> ASSIGNMENT
Each line from the one containing "Pt7Ni (space group" to the end of the entries is to be repeated exactly, and no other line.

> ENTRIES PROVIDED
Computed values

Hf4Pt4TlInSb2 (space group I-4) by LDA (remark: doubtful: it includes the strain energy of another functional's geometry) → formation energy -0.9 eV per atom
Zr3STe5 (space group P3m1) by rev-vdW-DF2 → formation energy -1.0 eV per atom
Rb2NaZnF6 (space group Fm-3m) by GGA-PBEsol → formation energy -2.4 eV per atom
Nb5Au (space group C2/m) by PET-MAD-S 1.6 (machine-learned potential) → formation energy -0.1 eV per atom
Ti4SnSb (space group P-6m2) by SevenNet-l3i5 (machine-learned potential) → formation energy -0.4 eV per atom
TiPt2S4Te2 (space group C2/m) by rev-vdW-DF2 → formation energy -0.6 eV per atom
Pt2PbGe2 (space group P63/mmc) by PET-MAD-S 1.6 (machine-learned potential) → formation energy -0.4 eV per atom
ZrPtSi3 (space group P2/m) by vdW-DF-cx (remark: doubtful: it includes the strain energy of another functional's geometry) → formation energy -0.6 eV per atom
Ba4Co2AuZn (space group P-6m2) by HSE (remark: doubtful: it includes the strain energy of another functional's geometry) → formation energy 0.0 eV per atom
HfCdMg2 (space group P4/mmm) by HSE → formation energy 0.0 eV per atom
InSiGe2C3N (space group Pm) by r²SCAN → formation energy 0.1 eV per atom
Ca3LaS4 (space group Cmmm) by vdW-DF2 (remark: doubtful: it includes the strain energy of another functional's geometry) → formation energy -2.5 eV per atom
Ba2N6BrCl (space group Pm) by GGA-PBEsol → formation energy -1.0 eV per atom
RhAuCd2In2 (space group P4/mmm) by HSE → formation energy -0.2 eV per atom
Sc3Pd2GaSn3 (space group P-6) by GGA-PBEsol → formation energy -0.8 eV per atom
VSi7C8 (space group P3m1) by PET-OMat-S (machine-learned potential) → formation energy -0.2 eV per atom
BAl3P3As (space group P3m1) by GGA-PBEsol → formation energy -0.3 eV per atom
CoIn2Ni2 (space group I4mm) by r²SCAN (remark: doubtful: it includes the strain energy of another functional's geometry) → formation energy 0.0 eV per atom
Ba2FePbS6 (space group P4/mmm) by MACE-MPA-0 (machine-learned potential) → formation energy -0.8 eV per atom
Ta2NbSiC4 (space group P3m1) by rSCAN (remark: doubtful: it includes the strain energy of another functional's geometry) → formation energy -0.1 eV per atom
ZrPd2Ga (space group Fm-3m) by GGA-PBEsol → formation energy -0.8 eV per atom
Zn6S3Se2Te (space group R3m) by HSE → formation energy -0.8 eV per atom
SiTe2 (space group I4/mcm) by LDA → formation energy 0.3 eV per atom
AuAlSe2 (space group I-42d) by PET-MAD-S 1.6 (machine-learned potential) → formation energy -0.6 eV per atom
BaPtGe3 (space group I4mm) by HSE (remark: doubtful: it includes the strain energy of another functional's geometry) → formation energy -0.7 eV per atom
Pt7Ni (space group Fm-3m), spins ferromagnetic by HSE (remark: doubtful: it includes the strain energy of another functional's geometry) → formation energy -0.1 eV per atom
Sn2Pb3Se2Te3 (space group Imm2) by r²SCAN → formation energy -0.5 eV per atom
Ta3Zr3VBi2 (space group P-62m) by HSE → formation energy -0.1 eV per atom
Mn2NiSn3 (space group Cmmm) by GGA-PBEsol → formation energy -0.1 eV per atom
KMg4Bi3 (space group R-3m) by MS2 → formation energy -0.3 eV per atom
WAlO4 (space group Cmmm) by r²SCAN → formation energy -2.7 eV per atom
AuTaF6 (space group P42/mcm) by HSE → formation energy -2.6 eV per atom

Calculated properties

Task: estimate the DFT-PBEsol result for TiO<sub>2</sub> (Fd-3m).
Answer: ρ<sub>calc</sub> 1.833 g/cm³, mean NN distance 1.804 angstrom, cell parameter a 8.334 angstrom and Ti-site bond length averaged over the 4 nearest neighbours 1.804 angstrom
As measured, TiO2 (phase not stated) has a density of 4.26 g/cm³.

Q: What does rVV10 give for Sn<sub>3</sub>CuAu<sub>2</sub> (P6<sub>3</sub>/mcm)?
A: The DOS within ~0.4 eV of E<sub>F</sub> is 0.356 states/eV per atom.

Task: estimate the DFT-PBE result for CuAl2-type NiZr<sub>2</sub> (biaxial ε<sub>∥</sub> = -1.6%, (001) plane).
Answer: relative change in the (001) interplanar spacing 1.933 %

Q: What does mBJ give for ordered ScIn<sub>0.5</sub>Ga<sub>0.5</sub>O<sub>3</sub> (R3)?
A: The calculated bandgap energy is 5.1 eV.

> EXPECTED OUTPUT
Pt7Ni (space group Fm-3m), spins ferromagnetic by HSE (remark: doubtful: it includes the strain energy of another functional's geometry) → formation energy -0.1 eV per atom
Sn2Pb3Se2Te3 (space group Imm2) by r²SCAN → formation energy -0.5 eV per atom
Ta3Zr3VBi2 (space group P-62m) by HSE → formation energy -0.1 eV per atom
Mn2NiSn3 (space group Cmmm) by GGA-PBEsol → formation energy -0.1 eV per atom
KMg4Bi3 (space group R-3m) by MS2 → formation energy -0.3 eV per atom
WAlO4 (space group Cmmm) by r²SCAN → formation energy -2.7 eV per atom
AuTaF6 (space group P42/mcm) by HSE → formation energy -2.6 eV per atom

Calculated properties

Task: estimate the DFT-PBEsol result for TiO<sub>2</sub> (Fd-3m).
Answer: ρ<sub>calc</sub> 1.833 g/cm³, mean NN distance 1.804 angstrom, cell parameter a 8.334 angstrom and Ti-site bond length averaged over the 4 nearest neighbours 1.804 angstrom
As measured, TiO2 (phase not stated) has a density of 4.26 g/cm³.

Q: What does rVV10 give for Sn<sub>3</sub>CuAu<sub>2</sub> (P6<sub>3</sub>/mcm)?
A: The DOS within ~0.4 eV of E<sub>F</sub> is 0.356 states/eV per atom.

Task: estimate the DFT-PBE result for CuAl2-type NiZr<sub>2</sub> (biaxial ε<sub>∥</sub> = -1.6%, (001) plane).
Answer: relative change in the (001) interplanar spacing 1.933 %

Q: What does mBJ give for ordered ScIn<sub>0.5</sub>Ga<sub>0.5</sub>O<sub>3</sub> (R3)?
A: The calculated bandgap energy is 5.1 eV.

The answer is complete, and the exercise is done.